» PROMPT: Transcribe word for word the lines below from the line with "2γ_metal) 4.70 J m-2" through the line with "monoclinic Pb3Sr4K5S4, Pc, -, ML-r²SCAN, -, D_calc", ends included.

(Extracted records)

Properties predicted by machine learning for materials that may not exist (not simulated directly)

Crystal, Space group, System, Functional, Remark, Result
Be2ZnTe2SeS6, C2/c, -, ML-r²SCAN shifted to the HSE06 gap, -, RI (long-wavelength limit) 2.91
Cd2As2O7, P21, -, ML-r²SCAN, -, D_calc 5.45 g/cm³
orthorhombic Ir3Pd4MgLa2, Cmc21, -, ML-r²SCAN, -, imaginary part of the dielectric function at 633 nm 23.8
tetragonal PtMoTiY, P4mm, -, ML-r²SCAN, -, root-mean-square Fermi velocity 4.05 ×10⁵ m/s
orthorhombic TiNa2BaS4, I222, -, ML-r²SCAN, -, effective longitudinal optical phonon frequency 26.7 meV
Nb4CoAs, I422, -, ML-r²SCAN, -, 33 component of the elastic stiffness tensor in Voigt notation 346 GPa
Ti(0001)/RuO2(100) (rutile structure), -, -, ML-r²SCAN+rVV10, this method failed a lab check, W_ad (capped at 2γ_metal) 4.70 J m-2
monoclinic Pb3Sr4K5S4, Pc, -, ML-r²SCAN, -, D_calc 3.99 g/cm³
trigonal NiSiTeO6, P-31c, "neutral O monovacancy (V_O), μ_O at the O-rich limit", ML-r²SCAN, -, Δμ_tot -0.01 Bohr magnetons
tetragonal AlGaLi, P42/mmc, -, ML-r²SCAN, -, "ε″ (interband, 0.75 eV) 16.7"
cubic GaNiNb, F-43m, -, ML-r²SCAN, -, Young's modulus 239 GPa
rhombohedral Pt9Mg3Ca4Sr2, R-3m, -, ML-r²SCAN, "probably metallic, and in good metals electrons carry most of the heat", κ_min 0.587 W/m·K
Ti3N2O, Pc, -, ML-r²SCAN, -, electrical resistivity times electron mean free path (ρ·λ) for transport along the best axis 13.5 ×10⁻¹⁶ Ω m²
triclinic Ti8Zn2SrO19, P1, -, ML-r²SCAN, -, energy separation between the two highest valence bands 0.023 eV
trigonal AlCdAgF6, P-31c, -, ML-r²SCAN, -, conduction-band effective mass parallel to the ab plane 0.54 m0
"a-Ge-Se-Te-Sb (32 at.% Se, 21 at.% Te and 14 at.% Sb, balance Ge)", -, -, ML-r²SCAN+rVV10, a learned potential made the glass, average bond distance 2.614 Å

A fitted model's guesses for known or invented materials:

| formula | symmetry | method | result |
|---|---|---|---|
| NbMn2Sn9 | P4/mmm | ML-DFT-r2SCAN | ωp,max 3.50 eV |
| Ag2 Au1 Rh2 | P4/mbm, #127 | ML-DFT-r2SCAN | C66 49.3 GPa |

» ANSWER BELOW:
Ti(0001)/RuO2(100) (rutile structure), -, -, ML-r²SCAN+rVV10, this method failed a lab check, W_ad (capped at 2γ_metal) 4.70 J m-2
monoclinic Pb3Sr4K5S4, Pc, -, ML-r²SCAN, -, D_calc 3.99 g/cm³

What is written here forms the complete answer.